Lines from the beginning of the entries up to and including the one with "of the spin" must be duplicated word for word; leave out all others.

• [Stored data entries]
____________________
{"compound": "CoThN", "space_group": "P42/mmc", "method": "r2SCAN meta-GGA", "crystallographic density D_x [g cm⁻³]": 10.57, "ΔE vs. competing phases [meV per atom]": 271, "cohesive energy E_c [eV per atom]": 6.03, "DOS(E_F) [per eV per atom]": 0.45}
{"compound": "TlCuThSeS2", "space_group": "Cmcm", "method": "HSE06 hybrid DFT", "computed energy gap [eV]": 2.7}
{"compound": "CsAg4Sb2", "space_group": "R-3m", "method": "r²SCAN+rVV10", "bulk modulus [GPa]": 43}
{"compound": "Fe4Ni5", "space_group": "C2/m", "method": "r2SCAN meta-GGA", "maximum magnetic moment on an individual atom [μ_B]": 3.02, "μ_0M_s [T]": 1.76, "magnitude of the spin polarisation P at the Fermi energy [%]": 58, "energy by which FM order is favored over the best competing order [meV per magnetic atom]": 58}
{"compound": "In2(CN2)3", "space_group": "R-3c", "method": "HSE06 hybrid DFT", "computed energy gap [eV]": 3.4}
{"compound": "Ca2TeSe", "space_group": "R-3m", "method": "r²SCAN+rVV10", "net spin moment [μ_B/atom]": 0.0}
{"compound": "RbAgMgSnO4 (100) surface", "space_group": "P21/c", "method": "r2SCAN meta-GGA", "surface formation energy [J/m^2]": 0.5}
{"compound": "TlScO2(OH)2", "space_group": "Pm", "method": "r²SCAN+rVV10", "net spin moment [μ_B/atom]": 0.0}
{"compound": "YAsS (100) surface", "space_group": "Pnma", "method": "r2SCAN meta-GGA", "valence band maximum below the vacuum level [eV]": 5.3}
{"compound": "KH11C6O2 (001) surface", "space_group": "P-1", "method": "r²SCAN+rVV10", "semilocal ionisation potential IP = E_vac − E_V [eV]": 5.62, "electron affinity at the semilocal level [eV]": 0.31}
{"compound": "NaHf3N4", "space_group": "P63mc", "method": "r2SCAN meta-GGA", "shear modulus μ [GPa]": 108, "Young's modulus of elasticity [GPa]": 265}
{"compound": "ThP2S6", "space_group": "P42/m", "method": "HSE06 hybrid DFT", "computed minimum vertical gap between the valence and conduction bands [eV]": 3.60, "computed band gap in the presence of spin-orbit coupling [eV]": 3.49, "crystallographic density D_x [g cm⁻³]": 3.27, "ΔE vs. competing phases [meV per atom]": -26}
{"compound": "Ca3BiCuTi3O12", "space_group": "P1", "method": "r2SCAN meta-GGA", "bulk modulus [GPa]": 163}
{"compound": "CuCr2O6(OH)2", "space_group": "P21/c", "method": "r²SCAN+U+rVV10", "mean atomic volume [A^3/atom]": 12}
{"compound": "RbAgTe", "space_group": "Pmma", "method": "HSE06 hybrid DFT", "computed minimum vertical gap between the valence and conduction bands [eV]": 2.02, "computed band gap in the presence of spin-orbit coupling [eV]": 1.97}
{"compound": "BeSc2Se4", "space_group": "Fd-3m", "method": "r2SCAN meta-GGA", "crystallographic density D_x [g cm⁻³]": 4.48, "ΔE vs. competing phases [meV per atom]": 66, "cohesive energy E_c [eV per atom]": 4.75}
{"compound": "Fe5Al8", "space_group": "I4/m", "method": "r2SCAN meta-GGA", "mean atomic volume [A^3/atom]": 13}
{"compound": "LaCO", "space_group": "C2/m", "method": "r²SCAN+rVV10", "net spin moment [μ_B/atom]": 0.0}
{"compound": "WIr", "space_group": "Pmma", "method": "r2SCAN meta-GGA", "crystallographic density D_x [g cm⁻³]": 21.00, "ΔE vs. competing phases [meV per atom]": -26, "cohesive energy E_c [eV per atom]": 7.85, "DOS(E_F) [per eV per atom]": 0.49}
{"compound": "LaWO4I", "space_group": "Pc", "method": "r²SCAN+U", "bulk modulus [GPa]": 72}
{"compound": "Li2Pt3Cu2 (120) surface", "space_group": "Ibam", "method": "r2SCAN meta-GGA", "WF [eV]": 3.9}
{"compound": "Li2ZnF4 (130) surface", "space_group": "Cmmm", "method": "r2SCAN meta-GGA", "remark": "perhaps lowered by a distortion", "surface formation energy [J/m^2]": 0.3}
{"compound": "Na2Mg2Zr6Al2N3", "space_group": "P-3m1", "method": "r2SCAN meta-GGA", "computed energy gap [eV]": 0.0}
{"compound": "Al3F11", "space_group": "C2/c", "method": "HSE06 hybrid DFT", "computed minimum vertical gap between the valence and conduction bands [eV]": 6.94}
{"compound": "Hf4ReMnIr2", "space_group": "R-3m", "method": "r2SCAN meta-GGA", "formation enthalpy [eV per atom]": -0.7}
{"compound": "GeMo7Si16O48", "space_group": "P2", "method": "r²SCAN+U", "remark": "the magnetic order is undecided", "maximum magnetic moment on an individual atom [μ_B]": 1.06, "μ_0M_s [T]": 0.08}
{"compound": "W2C", "space_group": "P4/nmm", "method": "revTPSS", "formation enthalpy [eV per atom]": 0.0, "measured": "W2C (β): formation enthalpy -26 kJ/mol, or -0.0898 eV/atom (single crystal)"}
{"compound": "YZrSb", "space_group": "I4/mmm", "method": "r2SCAN meta-GGA", "formation enthalpy [eV per atom]": -0.9}
{"compound": "(VO)2(SO4)2·H2O", "space_group": "P-1", "system": "(001) surface", "method": "r²SCAN+U+rVV10", "valence band maximum below the vacuum level [eV]": 6.8}
{"compound": "Ca13Cd4O17", "space_group": "P4/mmm", "method": "r2SCAN meta-GGA", "shear modulus μ [GPa]": 63, "Young's modulus of elasticity [GPa]": 157}
{"compound": "BeSi30N40", "space_group": "Pm", "method": "r2SCAN meta-GGA", "net spin moment [μ_B/atom]": 0.0}
{"compound": "BaSr4O5", "space_group": "P-3m1", "method": "r2SCAN meta-GGA", "bulk modulus [GPa]": 89}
____________________
• [FINISHED EXERCISE]
{"compound": "CoThN", "space_group": "P42/mmc", "method": "r2SCAN meta-GGA", "crystallographic density D_x [g cm⁻³]": 10.57, "ΔE vs. competing phases [meV per atom]": 271, "cohesive energy E_c [eV per atom]": 6.03, "DOS(E_F) [per eV per atom]": 0.45}
{"compound": "TlCuThSeS2", "space_group": "Cmcm", "method": "HSE06 hybrid DFT", "computed energy gap [eV]": 2.7}
{"compound": "CsAg4Sb2", "space_group": "R-3m", "method": "r²SCAN+rVV10", "bulk modulus [GPa]": 43}
{"compound": "Fe4Ni5", "space_group": "C2/m", "method": "r2SCAN meta-GGA", "maximum magnetic moment on an individual atom [μ_B]": 3.02, "μ_0M_s [T]": 1.76, "magnitude of the spin polarisation P at the Fermi energy [%]": 58, "energy by which FM order is favored over the best competing order [meV per magnetic atom]": 58}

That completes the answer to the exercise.